**How to complete this task**
Everything from the line containing "Calculations on Na3LiSr2Se4" to the end of the material, both ends included, should be repeated exactly; please give only those lines.
□ □ □
First-principles data

Crystal & Space group & Case & Method & ΔE_LDA vs. competing-phase mixture [meV per atom] \\
\hline
2H-LaBr2 & - & compare: mixture & LDA against the same mixture & 82 \\
PbLuO2F & Pnma & compare: mixture & LDA against the same mixture & 39 \\
MgZr2Ni2 & P4/mbm & compare: mixture & LDA against the same mixture & -14 \\
RbScSiO4 & I-4 & compare: mixture & LDA against the same mixture & 75 \\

{"formula": "monoclinic CoIrTe4", "sg": "P2/m, monoclinic", "xc": "hybrid DFT (HSE06)", "calculated band gap [eV]": 0.00}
Calculated properties

We ran r²SCAN+rVV10 on the reaction Al-O + H2O → Al-OH + H-O of one molecule with one Al-O bond in amorphous Zr2Al2O7 (at one 1.82 Å bond picked as typical, with the attacked Al bonded to 5 O, and the leaving O to 1 Al and 2 Zr at angles of 108° and 136° to the bond) (remark: a learned potential made the glass; other bonds change too) and found that its zero-point vibrational energy correction for the pre-reactive complex with respect to the separated molecule and glass is 0.10 eV.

Calculated properties

We ran DFT-r2SCAN on TiCuAl2 in Fm-3m and found that its density is 4.718 g cm⁻³, its average nearest-neighbour interatomic distance is 2.664 Å, its cell parameter a is 6.152 Å and its average nearest-neighbor distance at the 8-coordinate Cu site is 2.664 Å.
Calculations on CuFeI4 (#82) with MACE-MPA-0 (machine-learned potential) (remark: not the ground state) yield a shear modulus (Hill average) of 4.54 GPa, a Young's modulus (Hill average) of 10.40 GPa, an elastic constant C11 of 8.43 GPa, an elastic constant C12 of 0.52 GPa, an elastic constant C13 of 4.16 GPa and an elastic constant C33 of 13.36 GPa.
With DFT-PBEsol, we obtain for BaMg2Ag4 (#139) a shear modulus (Hill average) of 22.89 GPa, a Young's modulus (Hill average) of 60.49 GPa, an elastic constant C11 of 98.93 GPa, an elastic constant C12 of 48.43 GPa, an elastic constant C13 of 29.48 GPa and an elastic constant C33 of 97.53 GPa.
Calculations on Na3LiSr2Se4 (#8) with PET-MAD-S 1.6 (machine-learned potential) yield a shear modulus (Hill average) of 19.65 GPa, a Young's modulus (Hill average) of 48.95 GPa, a highest zone-centre vibration of the computed cell of 300.8 cm⁻¹, an energy of mixing from Li2SrSe2 and Na2SrSe2 in the P-3m1 structure of 14.14 meV/atom, a Poisson's ratio (Hill average) of 0.245 and a longitudinal speed of sound in a polycrystal of 4.064 km/s.
With DFT-PBEsol, we obtain for In2Al4AsSb5 (#156) a shear modulus (Hill average) of 25.56 GPa, a Young's modulus (Hill average) of 65.72 GPa, an elastic constant C11 of 88.35 GPa, an elastic constant C12 of 35.21 GPa, an elastic constant C13 of 28.50 GPa and an elastic constant C33 of 98.80 GPa.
□ □ □
**Result**
Calculations on Na3LiSr2Se4 (#8) with PET-MAD-S 1.6 (machine-learned potential) yield a shear modulus (Hill average) of 19.65 GPa, a Young's modulus (Hill average) of 48.95 GPa, a highest zone-centre vibration of the computed cell of 300.8 cm⁻¹, an energy of mixing from Li2SrSe2 and Na2SrSe2 in the P-3m1 structure of 14.14 meV/atom, a Poisson's ratio (Hill average) of 0.245 and a longitudinal speed of sound in a polycrystal of 4.064 km/s.
With DFT-PBEsol, we obtain for In2Al4AsSb5 (#156) a shear modulus (Hill average) of 25.56 GPa, a Young's modulus (Hill average) of 65.72 GPa, an elastic constant C11 of 88.35 GPa, an elastic constant C12 of 35.21 GPa, an elastic constant C13 of 28.50 GPa and an elastic constant C33 of 98.80 GPa.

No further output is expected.